> _HOW TO COMPLETE THIS TASK_: Go through the entries below and pick out every line with "group".

> _SUPPLIED DATA_:
hexagonal Ti2RhMn6 in P-62m by ML-r²SCAN -> B_0 96 GPa
monoclinic MoSbOF9 in P21/c by ML-r2SCAN and r2SCAN+rVV10 -> static k value 4.6
orthorhombic TaLiCaS4 in Cmcm by ML-r2SCAN+rVV10 -> effective mass (holes) 1.2 m_0
Na on GaN(10-10) by ML-r2SCAN with HSE06 band edges (remark: this method failed a lab check) -> n-SBH 1.0 eV
triclinic Mn2Y7GdO14 in P-1 by ML-r²SCAN -> estimated bandgap 2.3 eV
amorphous Hf–Ti–Al–O (15.3 at.% Hf, 11.4 at.% Ti, 8 at.% Al and 65.3 at.% O) by ML-r2SCAN+rVV10 (remark: a learned potential made the glass) -> formation energy E_f -3.5 eV per atom
amorphous B73Al20P5Ge2 oxide by ML-r2SCAN+rVV10 (remark: a learned potential made the glass) -> Young's modulus E 40 GPa
monoclinic Ag3Rb2Te2AsP6 in C2/m, O on the As site by ML-r2SCAN with HSE06 band edges (remark: further charges may be stable) -> (+1/0) charge transition level above the VBM 0.5 eV
hexagonal GaS(0001) deposited on tetragonal CdSnAs2(110) by ML-r2SCAN+rVV10 with HSE06 band edges -> E_v(GaS) - E_v(CdSnAs2) -1.0 eV
amorphous Si–Ga–Ge–Mg–O (14 at.% Si, 11.8 at.% Ga, 6.6 at.% Ge, 4.4 at.% Mg and 63.2 at.% O) by ML-r²SCAN (remark: a learned potential made the glass) -> ε(0) 7.0
monoclinic SnCdAg2TeSe3 in Cm, neutral Te-site vacancy, Te-rich by ML-r2SCAN+rVV10 -> E_f 1.5 eV
Zn2Sn3O8 in P4332, (110) surface by ML-r²SCAN -> surface energy per unit area 1.2 J/m^2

Task: estimate the ML-r2SCAN result for YSi5 (space group P-4m2).
Answer: shear modulus 45 GPa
Machine-learning estimates for real and hypothetical materials (not calculations)

* Pd₂SiSe₄ in I422: ML-DFT (r2SCAN) estimated band gap 0.72 eV
* cubic aluminum phosphide (100)/tetragonal hafnium oxide (100), lattice match 2: ML-r²SCAN+rVV10 (remark: this method failed a lab check) work of separation (WoS) 1.79 J/m^2
* Ga₂AsP (110)–Ta₃Au interface: ML-DFT (r2SCAN) interface energy 0.80 J/m^2
* intermetallic Fe₁₃Ag₂ in P-1: ML-DFT (r2SCAN) formation enthalpy 0.11 eV per atom
* Na₂PtSe₂ (sodium platinum selenide) in Cmc2₁: ML-r²SCAN+rVV10 formation enthalpy -0.94 eV per atom
* Sr2CdSb2 in Cmc21, (100) surface: ML-r²SCAN+rVV10 E_vac − E_VBM 3.98 eV
* Zn2NiTeSe6 in C2/c: ML-r²SCAN+U and HSE06 optical permittivity ε_opt 12.3
* KSn₆H₂BrN₂O₄ in P1: ML-r²SCAN+rVV10 hole effective mass m_p* 1.15 m_0
* Cu, dilute Sn impurity: ML-DFT (r2SCAN) solution energy relative to the elemental solute 0.53 eV
* (101) BeGaAlSnN₄ surface in P-42₁c: ML-DFT (r2SCAN) E_vac − E_VBM 5.43 eV
* Sc4RhCu3 in R-3m, (01-12) surface: ML-DFT (r2SCAN) γ_surf 1.54 J/m^2
* Fe₇InSb₂ (iron indium antimonide) in I4/mmm, (001) slab: ML-RPBE RPBE adsorption energy of O 0.59 eV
# A fitted model's guesses (not simulated directly)

ML-r²SCAN+U+rVV10 gives CoCaF₄ (I4₁/a, #88) an effective mass of a hole (m*h) of 27.8 m_0.
ML-r2SCAN predicts that AlY on amorphous Al2O3 (remark: a learned potential made the glass) has a work of separation with slabs frozen at the interface geometry of 2.65 J m⁻².
ML-r²SCAN+rVV10 gives the (230) surface of InB3As4 (Pmn21) a surface energy of 0.85 J m⁻².
ML-DD-RSH-CAM gives the point defect Sr_Ag in Ag₃K₃As₂ (R-3m, #166) (remark: further charges may be stable) a (+1/0) defect level above the top of the valence band of 1.66 eV.
an ML model of a learned potential gives amorphous Ge32Ga8S60 a mass density (ρ) of 3.14 g cm⁻³.
ML-vdW-DF3-opt2 gives a (10-11)-oriented surface of GaYSi₂C₁₉ (P3, #143) a surface energy of 1.86 J m⁻².
ML-r²SCAN+rVV10 gives a (010)-oriented surface of Sc₂AuAgO₄ (Pbcm, #57) an ionization potential (IP) of 5.38 eV.
ML-r²SCAN+U gives GaFe₂YPb₂O₇ (Cc, #9) an effective mass of a hole (m*h) of 10.6 m_0.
Properties predicted by machine learning for known or invented materials:

At the ML-r2SCAN level, Y6Ti4Ni6Ge3B8N6 (space group P-3m1, trigonal) shows a largest principal plasma frequency of 3.0 eV.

Estimates, from a fitted model

compound | ML-estimated a lattice parameter [Å]
Tl3Te4Nb [I-43m]: 8.49
SmMn2Ge1.7Si0.3 [I4/mmm]: 4.062
Cr13Os [Fm-3c]: 7.84
Rb3Sb2Ir3 [R-3m]: 5.310
CsFAs2 [P4/mmm]: 5.795
Cs3DyGe2O7 [P6_3/mcm]: 9.23
ErPdMn [F-43m]: 6.81
CaZnH4 [I4_1/a]: 5.033
SrCa2As2 [I4/mmm]: 4.800
AgGaGe [F-43m]: 6.84
K2H2PtC4N4O [P61]: 9.28
Lu8.31PdCd4.69 [P63/mmc]: 8.90
Tb2Co12Ge7 [P63/m]: 7.18
CePdP3 [I4mm]: 6.94
Mn1.22Sn2.78 [P6_3/mmc]: 7.73
Y2Cr0.2Ga0.8SbO7 [Fd-3m]: 10.59
LaCu1.51Co1.49 [R-3m]: 4.681
Cr1.62V1.38Ga [Pm-3n]: 5.075
Cs2NaH6N3 [P4_2/m]: 7.81
Na2V2As2O [I4/mmm]: 3.828
SrScSi4N7 [P6_3mc]: 5.679
NiHg2 [Pa-3]: 5.647
Nd2AuO5 [P4/ncc]: 6.96
La3CoAlS7 [P63]: 10.19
Machine-learning estimates for known or invented materials (not simulated directly):

[ML-r²SCAN] P2ZnW [No. 44]: electronic density of states at the Fermi level N(E_F) = 0.20 per eV per atom
[ML-r²SCAN] Sr8Al [I4/mmm]: electronic density of states at the Fermi level N(E_F) = 0.8 per eV per atom
[ML-r²SCAN+rVV10] K2Cr3S6 [No. 12]: electronic density of states at the Fermi level N(E_F) = 0.42 per eV per atom
[ML-r²SCAN] MgRu2Zn2 [No. 63]: electronic density of states at the Fermi level N(E_F) = 0.36 per eV per atom
[ML-r²SCAN] Sr4In3Tl [No. 8]: electronic density of states at the Fermi level N(E_F) = 0.46 per eV per atom
[ML-r²SCAN] La9Th6In5Ga10 [No. 160]: electronic density of states at the Fermi level N(E_F) = 0.60 per eV per atom
[ML-r²SCAN] Pd5ZnAl2 [No. 141]: electronic density of states at the Fermi level N(E_F) = 0.28 per eV per atom
[ML-r²SCAN] Pt4Ta3 [No. 15]: electronic density of states at the Fermi level N(E_F) = 0.53 per eV per atom
[ML-r²SCAN] LiLaAgPt2 [No. 131]: electronic density of states at the Fermi level N(E_F) = 0.31 per eV per atom
[ML-r²SCAN] K10Co6O [P-31m]: electronic density of states at the Fermi level N(E_F) = 0.40 per eV per atom
[ML-r²SCAN] TiAlAu14 [No. 123]: electronic density of states at the Fermi level N(E_F) = 0.41 per eV per atom
[ML-r²SCAN] Ti5TaFe4 [No. 123]: electronic density of states at the Fermi level N(E_F) = 0.42 per eV per atom
[ML-r²SCAN] Zr4NiSb2 [No. 140]: electronic density of states at the Fermi level N(E_F) = 0.69 per eV per atom
[ML-r²SCAN] TiZrPtP [No. 216]: electronic density of states at the Fermi level N(E_F) = 0.59 per eV per atom
[ML-r²SCAN] Ga6ON5 [C2/m]: electronic density of states at the Fermi level N(E_F) = 0.09 per eV per atom
[ML-r²SCAN] Sr3Ag4Ga4 [No. 217]: electronic density of states at the Fermi level N(E_F) = 0.60 per eV per atom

Estimates, from a fitted model

# ML-estimated rigidity [GPa]; ML-estimated total thermal conductivity [W/(cm K)]; ML-estimated elastic modulus E [GPa]; ML-estimated Debye θ [kelvin]
AlMoSi = 123, 0.135, 300, 591
Cd0.53Co3.47 = 62, 0.59, 170, 371
YB1.218Se4.872 = 17.8, 0.0179, 45, 218
FeRh13 = 139, 0.67, 350, 457
FeScSi = 72, 0.069, 190, 472
Bi2Hg3Si3Te12 = 13.4, 0.00471, 34, 145
ReWS4 = 37.6, 0.239, 90, 246
TaSi0.1934C0.7736 = 155, 0.211, 380, 455
Cs3Sn20 = 13.5, 0.065, 36, 158
SiV = 113, 0.224, 290, 651
K9Mg3P7Sm2 = 14.4, 0.0117, 37, 263
AlCo4La = 41.7, 0.135, 110, 312
C4RhSnTi6 = 108, 0.164, 270, 562
Hf0.98Dy0.02As = 68, 0.070, 170, 303
Co2La2O7Rb2 (P21/c, #14) = 34.0, 0.0206, 90, 309
SmW2 = 56, 0.172, 150, 239
Cr2NbS8Ta = 34.9, 0.0382, 80, 299
LiDyS2 = 31.8, 0.0265, 78, 312
Ga2Ge3H13Mg (P21/c, #14) = 10.5, 0.0201, 26, 286
Ba0.92Ni4Sb7.32Sn4.68 = 43.4, 0.144, 110, 264
Zr0.4Nb1.6O5 = 68, 0.0199, 180, 486
As8Mg9Te3 = 23.8, 0.0204, 60, 271
Li4N3Nb = 52, 0.056, 130, 586
Ta5InB2 = 124, 0.272, 310, 351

> _SOLUTION TO THE EXERCISE_:
Task: estimate the ML-r2SCAN result for YSi5 (space group P-4m2).
At the ML-r2SCAN level, Y6Ti4Ni6Ge3B8N6 (space group P-3m1, trigonal) shows a largest principal plasma frequency of 3.0 eV.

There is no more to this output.